▸ **THE TASK**
Every line of the entries that holds the word "held" is to be copied.

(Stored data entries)

☆ ☆ ☆

Relaxed structures from a DFT study of a neutral Sb atom on Ge's site in Cl-covered Ge(001)-2×1

They can include metastable forms and reference structures, such as a clean host or a free molecule. Learned potentials proposed many of the starting structures, and made any amorphous part.

A slab (Cl8Ge111H16Sb, net moment 1 μB), relaxed in r2SCAN+rVV10 with the first 32 atoms held:
136
Lattice="11.3144 0 0 0 11.3144 0 0 0 35" pbc="T T F"
H 3.415 0.586 6
H 9.072 0.586 6
H 5.071 2.242 6
H 10.728 2.242 6
H 0.586 3.415 6
H 6.244 3.415 6
H 2.242 5.071 6
H 7.899 5.071 6
H 3.415 6.244 6
H 9.072 6.244 6
H 5.071 7.899 6
H 10.728 7.899 6
H 0.586 9.072 6
H 6.244 9.072 6
H 2.242 10.728 6
H 7.899 10.728 6
Ge 4.243 1.414 7
Ge 9.9 1.414 7
Ge 1.414 4.243 7
Ge 7.072 4.243 7
Ge 4.243 7.072 7
Ge 9.9 7.072 7
Ge 1.414 9.9 7
Ge 7.072 9.9 7
Ge 0 0 8.414
Ge 5.657 0 8.414
Ge 2.829 2.829 8.414
Ge 8.486 2.829 8.414
Ge 0 5.657 8.414
Ge 5.657 5.657 8.414
Ge 2.829 8.486 8.414
Ge 8.486 8.486 8.414
Ge 1.414 1.414 9.818
Ge 7.071 1.414 9.824
Ge 4.243 4.243 9.824
Ge 9.9 4.243 9.818
Ge 1.415 7.071 9.824
Ge 7.072 7.072 9.818
Ge 4.243 9.9 9.818
Ge 9.9 9.9 9.824
Ge 2.829 0 11.227
Ge 8.485 0 11.237
Ge 0 2.829 11.227
Ge 5.656 2.828 11.238
Ge 2.828 5.656 11.238
Ge 8.486 5.658 11.226
Ge 0 8.485 11.237
Ge 5.658 8.486 11.226
Ge 4.238 1.41 12.646
Ge 9.904 1.419 12.643
Ge 1.41 4.238 12.646
Ge 7.076 4.248 12.643
Ge 4.248 7.076 12.643
Ge 9.896 7.067 12.645
Ge 1.419 9.904 12.643
Ge 7.067 9.896 12.645
Ge 0.006 0.006 14.054
Ge 2.821 2.821 14.061
Ge 8.492 2.836 14.055
Ge 5.664 5.664 14.055
Ge 11.308 5.65 14.058
Ge 2.836 8.492 14.055
Ge 8.481 8.481 14.057
Ge 5.65 11.308 14.059
Ge 7.072 1.417 15.449
Ge 4.245 4.245 15.45
Ge 1.417 7.072 15.449
Ge 1.41 1.41 15.49
Ge 9.899 4.241 15.49
Ge 7.073 7.073 15.487
Ge 4.241 9.899 15.49
Ge 9.902 9.902 15.451
Ge 8.487 0.006 16.853
Ge 5.658 2.83 16.855
Ge 11.311 2.825 16.912
Ge 2.83 5.658 16.855
Ge 8.485 5.658 16.909
Ge 0.006 8.487 16.853
Ge 5.658 8.485 16.909
Ge 2.825 11.311 16.912
Ge 4.258 1.437 18.29
Ge 9.874 1.395 18.306
Ge 7.049 4.225 18.298
Ge 1.437 4.258 18.29
Ge 4.225 7.049 18.298
Ge 9.928 7.092 18.289
Ge 1.395 9.874 18.306
Ge 7.092 9.928 18.289
Ge 5.678 0.032 19.7
Ge 8.452 2.809 19.72
Ge 2.854 2.854 19.71
Ge 5.622 5.622 19.718
Ge 0.032 5.678 19.7
Ge 2.809 8.452 19.72
Ge 8.52 8.52 19.69
Ge 11.286 11.286 19.716
Ge 1.415 1.415 21.044
Ge 9.906 4.25 21.044
Ge 7.08 7.08 21.013
Ge 4.25 9.906 21.044
Ge 7.04 1.43 21.203
Ge 4.232 4.232 21.219
Ge 1.43 7.04 21.203
Ge 9.895 9.894 21.203
Ge 2.838 0.009 22.43
Ge 0.009 2.838 22.43
Ge 8.49 5.687 22.407
Ge 5.687 8.49 22.407
Ge 8.464 0.014 22.62
Ge 0.014 8.464 22.621
Ge 5.628 2.824 22.689
Ge 2.824 5.628 22.689
Ge 9.933 1.471 23.926
Ge 7.133 4.333 23.92
Ge 4.333 7.133 23.92
Ge 1.471 9.933 23.926
Ge 4.147 1.358 24.033
Ge 1.358 4.147 24.033
Ge 9.869 7.002 23.957
Ge 7.002 9.869 23.957
Ge 0.444 0.444 25.154
Ge 8.982 3.344 25.178
Ge 10.776 5.115 25.228
Ge 8.085 8.085 25.226
Ge 3.344 8.982 25.178
Ge 5.115 10.775 25.228
Ge 2.208 2.208 25.289
Sb 6.045 6.045 25.611
Cl 4.407 4.408 26.399
Cl 11.173 11.173 27.138
Cl 8.377 2.873 27.193
Cl 2.873 8.377 27.193
Cl 8.688 8.688 27.198
Cl 11.242 5.643 27.26
Cl 5.643 11.242 27.26
Cl 2.35 2.35 27.437

A slab (Cl8Ge111H16Sb), relaxed in r2SCAN+rVV10 with the first 32 atoms held:
136
Lattice="11.3144 0 0 0 11.3144 0 0 0 35" pbc="T T F"
H 3.415 0.586 6
H 9.072 0.586 6
H 5.071 2.242 6
H 10.728 2.242 6
H 0.586 3.415 6
H 6.244 3.415 6
H 2.242 5.071 6
H 7.899 5.071 6
H 3.415 6.244 6
H 9.072 6.244 6
H 5.071 7.899 6
H 10.728 7.899 6
H 0.586 9.072 6
H 6.244 9.072 6
H 2.242 10.728 6
H 7.899 10.728 6
Ge 4.243 1.414 7
Ge 9.9 1.414 7
Ge 1.414 4.243 7
Ge 7.072 4.243 7
Ge 4.243 7.072 7
Ge 9.9 7.072 7
Ge 1.414 9.9 7
Ge 7.072 9.9 7
Ge 0 0 8.414
Ge 5.657 0 8.414
Ge 2.829 2.829 8.414
Ge 8.486 2.829 8.414
Ge 0 5.657 8.414
Ge 5.657 5.657 8.414
Ge 2.829 8.486 8.414
Ge 8.486 8.486 8.414
Ge 1.414 1.415 9.82
Ge 7.072 1.414 9.822
Ge 4.242 4.243 9.822
Ge 9.9 4.243 9.821
Ge 1.414 7.072 9.823
Ge 7.071 7.072 9.821
Ge 4.243 9.9 9.82
Ge 9.9 9.901 9.823
Ge 2.829 0.001 11.23
Ge 8.487 0.001 11.235
Ge 0 2.83 11.231
Ge 5.657 2.829 11.232
Ge 2.83 5.659 11.235
Ge 8.486 5.658 11.231
Ge 0 8.487 11.234
Ge 5.658 8.487 11.231
Ge 4.241 1.413 12.644
Ge 9.903 1.418 12.647
Ge 1.413 4.243 12.645
Ge 7.072 4.244 12.643
Ge 4.246 7.075 12.646
Ge 9.899 7.071 12.645
Ge 1.416 9.903 12.644
Ge 7.07 9.9 12.646
Ge 0.008 0.007 14.058
Ge 2.824 2.825 14.057
Ge 8.491 2.837 14.056
Ge 5.665 5.663 14.056
Ge 11.311 5.655 14.057
Ge 2.835 8.495 14.058
Ge 8.482 8.483 14.058
Ge 5.652 11.311 14.057
Ge 1.416 1.416 15.488
Ge 7.073 1.415 15.457
Ge 4.243 4.246 15.457
Ge 9.898 4.247 15.485
Ge 1.415 7.076 15.458
Ge 7.075 7.071 15.485
Ge 4.244 9.903 15.488
Ge 9.904 9.902 15.458
Ge 2.833 0.005 16.91
Ge 8.487 0 16.865
Ge 5.661 2.834 16.864
Ge 11.312 2.832 16.902
Ge 2.828 5.66 16.865
Ge 8.495 5.668 16.91
Ge 0.005 8.491 16.871
Ge 5.66 8.484 16.902
Ge 4.265 1.438 18.304
Ge 9.887 1.401 18.301
Ge 7.063 4.236 18.296
Ge 1.419 4.266 18.298
Ge 4.229 7.059 18.301
Ge 9.924 7.097 18.316
Ge 1.404 9.891 18.308
Ge 7.094 9.906 18.298
Ge 5.691 0.018 19.702
Ge 8.468 2.816 19.71
Sn -6.625 -1.237 1.754
Sn -17.695 2.605 1.805
Sn -4.478 2.619 1.82
Sn -11.099 6.387 1.778
Sn -11.219 -1.348 1.91
Te -6.825 1.475 3.273
Te -13.156 4.902 3.356
Te -8.861 5.132 3.546
Te -11.004 1.244 3.623
Te -2.362 1.239 3.643
Te -15.501 1.373 3.588
Te -17.694 5.16 3.588
Te -14.362 7.13 5.497
Bi -13.276 0.043 5.595
Bi -11.029 3.847 5.606
Bi -6.612 3.834 5.592
Bi -8.847 7.739 5.56
Bi -8.697 -0.04 5.824
Bi -15.439 4.065 5.813
Te -6.681 6.363 7.23
Te -11.195 -1.26 7.321
Te -13.254 2.634 7.342
Te -8.835 2.563 7.354
Te -4.397 2.958 7.484
Te -10.702 6.255 7.463
Te -16.195 6.06 8.082
Bi -13.277 7.656 8.073
Te -11.069 1.24 10.24
Te -15.522 1.331 10.305
Te -6.673 1.283 10.333
Te -13.292 5.043 10.328
Te -8.796 5.051 10.332
Te -11.062 8.903 10.347
Te -17.852 4.955 10.394
Bi -13.325 0.022 11.979
Bi -11.051 3.776 11.988
Bi -17.796 7.612 12.01
Bi -15.541 3.776 12.086
Bi -6.647 3.835 12.052
Bi -13.342 7.64 12.088
Bi -8.945 7.551 12.114
Te -13.291 2.523 14.002
Te -8.907 2.539 13.987
Te -4.422 2.534 14.01
Te -19.975 6.368 14.009
Te -15.548 6.394 14.028
Te -11.153 6.319 14.053
Te -6.682 6.354 14.053
Sn -11.107 8.948 15.849
Sn -15.53 8.969 15.832
Sn -11.079 1.247 15.89
Sn -17.746 5.108 15.866
Sn -13.336 5.078 15.873
Sn -8.91 5.078 15.903
Sn -4.414 5.09 15.882
Te -15.514 3.758 17.61
Te -13.39 7.7 17.554
Te -8.881 7.708 17.644
Te -13.284 -0.009 17.664
Te -11.115 3.796 17.688
Te -6.655 3.851 17.665
Te -17.717 7.665 17.668

One interstitial Bi atom (Bi15Sn14Te35, charge +3), loosely relaxed in r2SCAN+rVV10:
64
Lattice="-8.8601 7.673 0 -11.0751 -3.8365 0 -2.215 3.8365 17.7618" pbc="T T T"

☆ ☆ ☆

▸ **EXERCISE SOLUTION**
A slab (Cl8Ge111H16Sb, net moment 1 μB), relaxed in r2SCAN+rVV10 with the first 32 atoms held:
A slab (Cl8Ge111H16Sb), relaxed in r2SCAN+rVV10 with the first 32 atoms held:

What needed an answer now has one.